### WHAT NEEDS TO BE DONE:
Transcribe exactly each line of the entries, from the opening line to the line with "Mo 7.278 -5.145 3.257", with both of those lines included.

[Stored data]
Relaxed structures from a DFT study of Ir on Mo's site at the top of the slip by 1/2[1-11] on (110) in Mo (Im-3m)

They can include metastable forms and reference structures, such as a clean host or a free molecule. Learned potentials proposed many of the starting structures, and made any amorphous part.

A guest at one site (IrMo119), relaxed in r2SCAN with the slip held:
120
Lattice="7.2765 -5.1453 0 1.8191 10.2905 0 0.4548 -1.2863 22.4573" pbc="T T T"
Mo 5.457 -3.859 1.028
Mo 1.819 -1.287 1.028
Mo 4.549 -1.286 1.026
Mo 7.276 -1.287 1.028
Mo 0.91 1.287 1.028
Mo 3.637 1.285 1.029
Mo 6.367 1.287 1.025
Mo 2.729 3.86 1.024
Mo 5.458 3.858 1.032
Mo 8.186 3.859 1.026
Mo 1.819 6.431 1.03
Mo 4.548 6.432 1.027
Mo 7.278 -5.145 3.257
Mo 3.639 -2.573 3.258
Mo 6.364 -2.571 3.259
Mo 2.733 -0.001 3.259
Mo 5.457 -0.001 3.258
Mo 8.185 0.001 3.253
Mo 1.818 2.572 3.257
Mo 4.549 2.572 3.252
Mo 7.277 2.573 3.26
Mo 3.636 5.144 3.26
Mo 6.366 5.146 3.252
Mo 2.73 7.718 3.253
Mo 5.457 -3.856 5.492
Mo 1.82 -1.291 5.491
Mo 4.549 -1.286 5.509
Mo 7.275 -1.283 5.491
Mo 0.911 1.287 5.486
Mo 3.638 1.281 5.492
Mo 6.366 1.286 5.486
Mo 2.734 3.866 5.472
Mo 5.457 3.858 5.489
Mo 8.182 3.853 5.471
Mo 1.818 6.432 5.491
Mo 4.55 6.433 5.486
Mo 7.256 -5.166 7.691
Mo 3.637 -2.574 7.723
Mo 6.391 -2.589 7.728
Mo 2.705 0.015 7.729
Mo 5.461 0.002 7.724
Mo 8.185 -0.005 7.714
Mo 1.839 2.593 7.691
Mo 4.545 2.57 7.709
Mo 7.277 2.575 7.714
Mo 3.638 5.144 7.712
Mo 6.368 5.149 7.708
Mo 2.728 7.723 7.714
Ir 0.908 1.287 9.804
Mo 4.552 -1.282 9.905
Mo 6.412 1.322 9.935
Mo 2.678 3.776 9.929
Mo 5.455 3.859 9.917
Mo 8.237 3.947 9.93
Mo 1.819 6.432 9.933
Mo 4.506 6.4 9.935
Mo 5.417 -3.845 9.954
Mo 1.834 -1.316 9.966
Mo 7.262 -1.264 9.968
Mo 3.676 1.265 9.957
Mo 6.832 -3.828 12.263
Mo 3.178 -1.254 12.345
Mo 2.258 1.259 12.26
Mo 4.089 3.856 12.341
Mo 6.828 3.855 12.342
Mo 5.92 -1.316 12.353
Mo 5.003 1.301 12.363
Mo 7.722 1.267 12.367
Mo 1.385 3.899 12.394
Mo 5.913 6.415 12.365
Mo 3.193 6.452 12.364
Mo 2.253 8.965 12.396
Mo 7.737 -2.586 14.544
Mo 1.358 0.012 14.542
Mo 5.01 -2.579 14.56
Mo 4.084 0.007 14.559
Mo 6.816 0.003 14.586
Mo 3.185 2.573 14.568
Mo 5.909 2.576 14.575
Mo 8.639 2.573 14.58
Mo 2.278 5.144 14.582
Mo 5.006 5.142 14.571
Mo 7.73 5.146 14.57
Mo 4.099 7.716 14.585
Mo 6.825 -3.858 16.786
Mo 3.184 -1.281 16.786
Mo 5.91 -1.29 16.787
Mo 2.271 1.285 16.787
Mo 5.001 1.288 16.796
Mo 7.73 1.284 16.798
Mo 1.364 3.858 16.794
Mo 4.092 3.858 16.795
Mo 6.823 3.86 16.795
Mo 3.186 6.434 16.796
Mo 5.913 6.43 16.797
Mo 2.275 9.004 16.796
Mo 5.004 -2.571 19.023
Mo 7.73 -2.574 19.024
Mo 1.365 0.002 19.023
Mo 4.092 -0.001 19.025
Mo 6.823 0 19.023
Mo 3.183 2.573 19.023
Mo 5.911 2.571 19.026
Mo 8.642 2.574 19.026
Mo 2.273 5.143 19.027
Mo 5.004 5.147 19.025
Mo 7.732 5.145 19.025
Mo 4.092 7.717 19.025
Mo 6.823 -3.858 21.253
Mo 3.183 -1.285 21.253
Mo 5.911 -1.287 21.255
Mo 2.273 1.286 21.254
Mo 5.003 1.286 21.25
Mo 7.73 1.285 21.256
Mo 1.365 3.86 21.252
Mo 4.093 3.858 21.256
Mo 6.822 3.86 21.254
Mo 3.185 6.433 21.254
Mo 5.912 6.431 21.253
Mo 2.274 9.004 21.253

A guest at one site (IrMo119), relaxed in r2SCAN with the slip held:
120
Lattice="7.2765 -5.1453 0 1.8191 10.2905 0 0.4548 -1.2863 22.4573" pbc="T T T"
Mo 5.455 -3.858 1.031
Mo 1.821 -1.288 1.03
Mo 4.548 -1.287 1.028
Mo 7.275 -1.287 1.024
Mo 0.907 1.285 1.029
Mo 3.638 1.285 1.024
Mo 6.367 1.288 1.03
Mo 2.728 3.858 1.029
Mo 5.457 3.86 1.024
Mo 8.188 3.861 1.029
Mo 1.82 6.431 1.025
Mo 4.548 6.433 1.028
Mo 1.821 2.575 3.242
Mo 7.273 2.57 3.242
Mo 7.277 -5.146 3.258
Mo 3.639 -2.573 3.281
Mo 6.364 -2.571 3.256
Mo 2.729 -0.001 3.255
Mo 5.457 0 3.253
Mo 8.185 0 3.258
Mo 4.548 2.573 3.259
Mo 3.639 5.146 3.253
Mo 6.367 5.147 3.255
Mo 2.732 7.716 3.255
Mo 5.483 -3.881 5.518
Mo 1.794 -1.265 5.517
Mo 4.545 -1.285 5.489
Mo 7.274 -1.289 5.482
Mo 0.919 1.305 5.461
Mo 3.635 1.286 5.483
Mo 6.366 1.285 5.484
Mo 8.178 3.841 5.459
Mo 2.729 3.86 5.484
Mo 5.461 3.859 5.484
Mo 1.821 6.434 5.481
Mo 4.551 6.43 5.489
Ir 7.277 -5.146 7.731
Mo 3.638 -2.574 7.699
Mo 6.349 -2.538 7.706
Mo 2.759 0.003 7.716
Mo 5.475 0.02 7.705
Mo 8.186 0 7.703
Mo 1.787 2.535 7.701
Mo 4.548 2.573 7.703
Mo 7.308 2.61 7.701
Mo 3.62 5.125 7.704
Mo 6.338 5.143 7.717
Mo 2.747 7.685 7.705
Mo 5.492 -3.894 9.86
Mo 1.785 -1.253 9.86
Mo 4.528 -1.292 9.939
Mo 7.278 -1.28 9.931
Mo 3.633 1.284 9.926
Mo 6.355 1.282 9.92
Mo 2.741 3.865 9.922
Mo 5.462 3.86 9.928
Mo 1.82 6.426 9.929
Mo 4.568 6.435 9.939
Mo 0.913 1.361 9.962
Mo 8.182 3.785 9.963
Mo 6.825 -3.855 12.324
Mo 3.174 -1.304 12.329
Mo 7.729 1.295 12.346
Mo 1.366 3.849 12.349
Mo 5.922 6.451 12.328
Mo 2.269 9 12.326
Mo 5.918 -1.271 12.361
Mo 2.283 1.273 12.376
Mo 4.997 1.282 12.358
Mo 4.099 3.863 12.36
Mo 6.813 3.872 12.377
Mo 3.179 6.417 12.36
Mo 5.002 -2.574 14.566
Mo 7.731 -2.572 14.574
Mo 1.365 -0.001 14.568
Mo 4.096 -0.002 14.578
Mo 6.825 -0.001 14.573
Mo 3.184 2.572 14.578
Mo 5.912 2.571 14.578
Mo 8.642 2.574 14.574
Mo 2.27 5.147 14.573
Mo 4.998 5.147 14.579
Mo 7.731 5.147 14.569
Mo 4.093 7.718 14.565
Mo 6.821 -3.859 16.794
Mo 3.183 -1.287 16.792
Mo 5.913 -1.286 16.796
Mo 2.274 1.285 16.795
Mo 5.003 1.286 16.796
Mo 7.732 1.287 16.797
Mo 1.364 3.857 16.796
Mo 4.093 3.859 16.797
Mo 6.821 3.86 16.794
Mo 3.182 6.432 16.797
Mo 5.913 6.433 16.792
Mo 2.274 9.004 16.793
Mo 5.001 -2.572 19.027
Mo 7.731 -2.573 19.025
Mo 1.364 -0.001 19.026
Mo 4.093 -0.001 19.025
Mo 6.823 0 19.026
Mo 3.183 2.573 19.027
Mo 5.912 2.573 19.028
Mo 8.64 2.573 19.026
Mo 2.275 5.146 19.027
Mo 5.003 5.145 19.026
Mo 7.731 5.146 19.025
Mo 4.094 7.718 19.026
Mo 6.821 -3.86 21.255
Mo 3.183 -1.286 21.257
Mo 5.911 -1.287 21.253
Mo 2.274 1.288 21.252
Mo 5.003 1.286 21.255
Mo 7.731 1.285 21.254
Mo 1.364 3.859 21.255
Mo 4.093 3.86 21.255
Mo 6.822 3.859 21.255
Mo 3.183 6.432 21.254
Mo 5.912 6.431 21.255
Mo 2.274 9.005 21.255

A guest at one site (IrMo119), relaxed in r2SCAN with the slip held:
120
Lattice="7.2765 -5.1453 0 1.8191 10.2905 0 0.4548 -1.2863 22.4573" pbc="T T T"
Mo 5.458 -3.859 1.028
Mo 1.82 -1.286 1.029
Mo 7.275 -1.287 1.029
Mo 0.91 1.287 1.029
Mo 3.638 1.285 1.028
Mo 6.367 1.285 1.025
Mo 2.732 3.862 1.015
Mo 5.457 3.859 1.03
Mo 8.184 3.856 1.015
Mo 1.819 6.431 1.03
Mo 4.548 6.433 1.026
Mo 4.548 -1.286 1.055
Mo 7.264 -5.165 3.229
Mo 1.83 2.59 3.228
Mo 3.64 -2.572 3.256
Mo 6.395 -2.592 3.285
Mo 2.701 0.02 3.285
Mo 5.456 0 3.256
Mo 8.186 -0.003 3.253
Mo 4.546 2.571 3.253
Mo 7.275 2.572 3.255
Mo 3.639 5.146 3.255
Mo 6.369 5.148 3.253
Mo 2.73 7.721 3.253
Mo 5.423 -3.858 5.489
Mo 1.832 -1.32 5.482
Mo 4.548 -1.286 5.481
Mo 7.262 -1.254 5.483
Ir 0.911 1.286 5.485
Mo 3.671 1.285 5.488
Mo 6.385 1.31 5.482
Mo 2.701 3.822 5.48
Mo 5.457 3.858 5.485
Mo 8.214 3.897 5.481
Mo 1.819 6.431 5.483
Mo 4.53 6.409 5.482
Mo 7.273 -5.165 7.741
Mo 3.641 -2.574 7.703
Mo 6.396 -2.594 7.667
Mo 2.699 0.021 7.666
Mo 5.454 0.001 7.703
Mo 8.189 -0.005 7.706
Mo 1.824 2.593 7.741
Mo 4.546 2.572 7.701
Mo 7.277 2.573 7.704
Mo 3.638 5.144 7.704
Mo 6.368 5.146 7.702
Mo 2.726 7.723 7.706
Mo 5.463 -3.861 9.923
Mo 1.832 -1.294 9.928
Mo 4.548 -1.286 9.879
Mo 7.262 -1.281 9.928
Mo 0.911 1.285 9.917
Mo 3.633 1.287 9.926
Mo 6.366 1.287 9.923
Mo 2.739 3.858 9.946
Mo 5.456 3.858 9.919
Mo 8.174 3.865 9.945
Mo 1.819 6.431 9.918
Mo 4.551 6.433 9.924
Mo 6.819 -3.86 12.347
Mo 3.189 -1.282 12.343
Mo 5.906 -1.29 12.344
Mo 2.276 1.289 12.349
Mo 5.006 1.287 12.352
Mo 7.732 1.282 12.351
Mo 1.359 3.853 12.363
Mo 4.091 3.864 12.354
Mo 6.825 3.853 12.353
Mo 3.182 6.436 12.351
Mo 5.909 6.432 12.354
Mo 2.28 9.008 12.364
Mo 5.003 -2.573 14.572
Mo 7.729 -2.574 14.574
Mo 1.366 0.001 14.572
Mo 4.093 0 14.572
Mo 6.82 0.001 14.575
Mo 3.185 2.572 14.576
Mo 5.913 2.573 14.573
Mo 8.641 2.573 14.576
Mo 2.274 5.145 14.574
Mo 5.003 5.146 14.573
Mo 7.73 5.146 14.574
Mo 4.094 7.717 14.576
Mo 6.822 -3.859 16.795
Mo 3.184 -1.286 16.795
Mo 5.911 -1.286 16.796
Mo 2.274 1.286 16.796
Mo 5.003 1.285 16.797
Mo 7.732 1.286 16.795
Mo 1.364 3.859 16.797
Mo 4.093 3.859 16.795
Mo 6.821 3.86 16.797
Mo 3.185 6.432 16.797
Mo 5.912 6.432 16.797
Mo 2.274 9.004 16.796
Mo 5.003 -2.572 19.027
Mo 7.731 -2.573 19.029
Mo 1.365 0 19.027
Mo 4.092 -0.001 19.029
Mo 6.821 0 19.028
Mo 3.184 2.573 19.025
Mo 5.912 2.573 19.028
Mo 8.64 2.573 19.026
Mo 2.274 5.145 19.027
Mo 5.003 5.146 19.028
Mo 7.732 5.146 19.028
Mo 4.092 7.717 19.028
Mo 6.82 -3.857 21.259
Mo 3.187 -1.288 21.259
Mo 5.912 -1.288 21.257
Mo 2.272 1.285 21.257
Mo 5.003 1.286 21.252
Mo 7.731 1.287 21.257
Mo 1.364 3.859 21.252
Mo 4.093 3.858 21.257
Mo 6.822 3.86 21.252
Mo 3.185 6.433 21.253
Mo 5.912 6.432 21.256
Mo 2.275 9.005 21.256

A guest at one site (IrMo119), relaxed in r2SCAN with the slip held:
120
Lattice="7.2765 -5.1453 0 1.8191 10.2905 0 0.4548 -1.2863 22.4573" pbc="T T T"
Mo 4.548 -1.287 1.028
Mo 7.275 -1.29 1.028
Mo 0.924 1.304 0.999
Mo 3.635 1.284 1.026
Mo 6.366 1.286 1.027
Mo 8.174 3.841 0.998
Mo 2.729 3.86 1.027
Mo 5.46 3.861 1.027
Mo 1.819 6.434 1.027
Mo 4.548 6.434 1.028
Mo 5.485 -3.88 1.061
Mo 1.791 -1.266 1.062
Ir 7.273 -5.145 3.25
Mo 3.639 -2.574 3.253
Mo 6.355 -2.54 3.253
Mo 2.767 -0.004 3.253
Mo 5.476 0.026 3.254
Mo 8.186 0.001 3.253
Mo 1.79 2.53 3.254
Mo 4.548 2.573 3.253
Mo 7.306 2.614 3.254
Mo 3.62 5.119 3.254
Mo 6.329 5.148 3.252
Mo 2.743 7.686 3.254
Mo 5.485 -3.879 5.448
Mo 1.791 -1.267 5.447
Mo 4.548 -1.288 5.479
Mo 7.276 -1.29 5.482
Mo 0.921 1.305 5.513
Mo 3.636 1.284 5.482
Mo 6.367 1.286 5.482
Mo 8.175 3.842 5.513
Mo 2.729 3.86 5.482
Mo 5.459 3.861 5.482
Mo 1.819 6.435 5.482
Mo 4.548 6.432 5.48
Mo 7.277 -5.146 7.7
Mo 3.638 -2.572 7.672
Mo 6.364 -2.572 7.704
Mo 2.731 -0.002 7.704
Mo 5.457 -0.002 7.702
Mo 8.186 0 7.702
Mo 1.824 2.576 7.715
Mo 4.548 2.573 7.701
Mo 7.271 2.569 7.716
Mo 3.639 5.148 7.702
Mo 6.365 5.148 7.703
Mo 2.732 7.717 7.704
Mo 5.454 -3.857 9.918
Mo 1.822 -1.288 9.919
Mo 4.546 -1.289 9.925
Mo 7.278 -1.288 9.927
Mo 0.906 1.283 9.922
Mo 3.64 1.281 9.927
Mo 6.369 1.288 9.921
Mo 2.726 3.858 9.921
Mo 5.455 3.864 9.928
Mo 8.19 3.861 9.921
Mo 1.819 6.435 9.928
Mo 4.55 6.432 9.923
Mo 6.822 -3.854 12.353
Mo 3.182 -1.283 12.354
Mo 5.908 -1.286 12.352
Mo 2.272 1.287 12.356
Mo 5.002 1.286 12.353
Mo 7.731 1.283 12.353
Mo 1.367 3.859 12.352
Mo 4.094 3.857 12.354
Mo 6.822 3.859 12.355
Mo 3.187 6.433 12.354
Mo 5.912 6.429 12.353
Mo 2.274 9.001 12.352
Mo 5.001 -2.573 14.576
Mo 7.729 -2.572 14.575
Mo 1.363 0 14.574
Mo 4.093 0 14.576
Mo 6.822 0 14.573
Mo 3.183 2.573 14.574
Mo 5.913 2.573 14.577
Mo 8.641 2.572 14.574
Mo 2.275 5.145 14.575
Mo 5.004 5.145 14.576
Mo 7.732 5.145 14.574
Mo 4.094 7.718 14.575
Mo 6.821 -3.859 16.799
Mo 3.182 -1.286 16.798
Mo 5.911 -1.286 16.797
Mo 2.274 1.287 16.796
Mo 5.003 1.286 16.797
Mo 7.732 1.285 16.797
Mo 1.364 3.859 16.797
Mo 4.094 3.86 16.798
Mo 6.823 3.858 16.798
Mo 3.183 6.432 16.798
Mo 5.913 6.432 16.797
Mo 2.274 9.004 16.798
Mo 5.003 -2.573 19.029
Mo 7.73 -2.573 19.025
Mo 1.363 -0.002 19.03
Mo 4.093 -0.002 19.025
Mo 6.822 0.001 19.03
Mo 3.182 2.572 19.03
Mo 5.912 2.574 19.026
Mo 8.643 2.575 19.029
Mo 2.276 5.145 19.026
Mo 5.003 5.146 19.029
Mo 7.728 5.147 19.032
Mo 4.096 7.716 19.031
Mo 2.276 1.29 21.242
Mo 7.729 1.282 21.243
Mo 6.821 -3.859 21.256
Mo 3.185 -1.288 21.256
Mo 5.911 -1.288 21.256
Mo 5.002 1.287 21.258
Mo 1.364 3.859 21.258
Mo 4.094 3.86 21.256
Mo 6.821 3.86 21.256
Mo 3.185 6.432 21.256
Mo 5.912 6.432 21.284
Mo 2.274 9.004 21.258

A guest at one site (IrMo119), relaxed in r2SCAN with the slip held:
120
Lattice="7.2765 -5.1453 0 1.8191 10.2905 0 0.4548 -1.2863 22.4573" pbc="T T T"
Mo 5.418 -3.856 1.026
Mo 1.832 -1.318 1.026
Mo 4.548 -1.285 1.026
Mo 7.262 -1.255 1.026
Ir 0.911 1.286 1.026
Mo 3.676 1.283 1.024
Mo 6.385 1.311 1.026
Mo 2.7 3.817 1.025
Mo 5.456 3.858 1.025
Mo 8.215 3.901 1.025
Mo 1.819 6.431 1.025
Mo 4.531 6.408 1.025
Mo 6.396 -2.592 3.219
Mo 2.7 0.02 3.219
Mo 7.262 -5.163 3.28
Mo 3.637 -2.571 3.25
Mo 5.458 -0.002 3.25
Mo 8.186 -0.003 3.252
Mo 1.832 2.591 3.28
Mo 4.545 2.571 3.252
Mo 7.276 2.571 3.251
Mo 3.639 5.146 3.252
Mo 6.37 5.147 3.252
Mo 2.73 7.721 3.251
Mo 5.457 -3.857 5.48
Mo 1.819 -1.286 5.481
Mo 4.548 -1.287 5.454
Mo 7.276 -1.287 5.481
Mo 0.91 1.287 5.48
Mo 3.639 1.285 5.48
Mo 6.366 1.284 5.482
Mo 2.732 3.863 5.494
Mo 5.458 3.859 5.478
Mo 8.183 3.855 5.493
Mo 1.819 6.431 5.48
Mo 4.549 6.433 5.482
Mo 7.278 -5.144 7.702
Mo 3.638 -2.571 7.703
Mo 6.364 -2.57 7.7
Mo 2.731 -0.002 7.699
Mo 5.457 -0.001 7.703
Mo 8.185 -0.001 7.705
Mo 1.818 2.571 7.702
Mo 4.547 2.571 7.705
Mo 7.277 2.573 7.702
Mo 3.639 5.145 7.702
Mo 6.367 5.147 7.706
Mo 2.729 7.718 7.705
Mo 5.458 -3.857 9.922
Mo 1.82 -1.286 9.923
Mo 4.548 -1.287 9.924
Mo 7.277 -1.286 9.924
Mo 0.909 1.285 9.925
Mo 3.638 1.285 9.923
Mo 6.366 1.287 9.923
Mo 2.73 3.858 9.927
Mo 5.458 3.86 9.924
Mo 8.185 3.859 9.928
Mo 1.819 6.432 9.923
Mo 4.547 6.432 9.924
Mo 6.821 -3.859 12.355
Mo 3.183 -1.287 12.354
Mo 5.913 -1.285 12.355
Mo 2.273 1.288 12.355
Mo 5.003 1.287 12.354
Mo 7.733 1.287 12.353
Mo 1.363 3.86 12.357
Mo 4.093 3.858 12.354
Mo 6.821 3.858 12.357
Mo 3.184 6.43 12.357
Mo 5.913 6.43 12.353
Mo 2.274 9.004 12.356
Mo 5.002 -2.572 14.577
Mo 7.731 -2.573 14.577
Mo 1.365 0 14.576
Mo 4.092 -0.001 14.577
Mo 6.82 0 14.577
Mo 3.184 2.573 14.575
Mo 5.912 2.573 14.575
Mo 8.641 2.572 14.576
Mo 2.274 5.146 14.575
Mo 5.003 5.145 14.577
Mo 7.731 5.146 14.577
Mo 4.094 7.718 14.576
Mo 6.82 -3.858 16.802
Mo 3.186 -1.288 16.802
Mo 5.912 -1.288 16.799
Mo 2.272 1.285 16.8
Mo 5.003 1.285 16.796
Mo 7.732 1.287 16.799
Mo 1.362 3.859 16.796
Mo 4.093 3.858 16.799
Mo 6.822 3.86 16.796
Mo 3.185 6.432 16.797
Mo 5.912 6.433 16.799
Mo 2.275 9.006 16.799
Mo 7.73 -2.572 19.028
Mo 1.364 0 19.031
Mo 4.094 -0.002 19.028
Mo 6.822 0 19.028
Mo 3.185 2.576 19.016
Mo 5.912 2.572 19.031
Mo 8.64 2.57 19.016
Mo 2.274 5.145 19.031
Mo 5.003 5.145 19.029
Mo 7.73 5.147 19.028
Mo 4.094 7.718 19.028
Mo 5.003 -2.573 19.056
Mo 2.288 1.304 21.225
Mo 2.26 8.985 21.225
Mo 6.851 -3.879 21.289
Mo 3.155 -1.266 21.289
Mo 5.912 -1.288 21.256
Mo 4.999 1.285 21.254
Mo 7.729 1.284 21.255
Mo 1.364 3.856 21.255
Mo 4.094 3.861 21.255
Mo 6.825 3.861 21.255
Mo 3.184 6.435 21.255
Mo 5.912 6.433 21.257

### ANSWER TO THIS PROBLEM:
Relaxed structures from a DFT study of Ir on Mo's site at the top of the slip by 1/2[1-11] on (110) in Mo (Im-3m)

They can include metastable forms and reference structures, such as a clean host or a free molecule. Learned potentials proposed many of the starting structures, and made any amorphous part.

A guest at one site (IrMo119), relaxed in r2SCAN with the slip held:
120
Lattice="7.2765 -5.1453 0 1.8191 10.2905 0 0.4548 -1.2863 22.4573" pbc="T T T"
Mo 5.457 -3.859 1.028
Mo 1.819 -1.287 1.028
Mo 4.549 -1.286 1.026
Mo 7.276 -1.287 1.028
Mo 0.91 1.287 1.028
Mo 3.637 1.285 1.029
Mo 6.367 1.287 1.025
Mo 2.729 3.86 1.024
Mo 5.458 3.858 1.032
Mo 8.186 3.859 1.026
Mo 1.819 6.431 1.03
Mo 4.548 6.432 1.027
Mo 7.278 -5.145 3.257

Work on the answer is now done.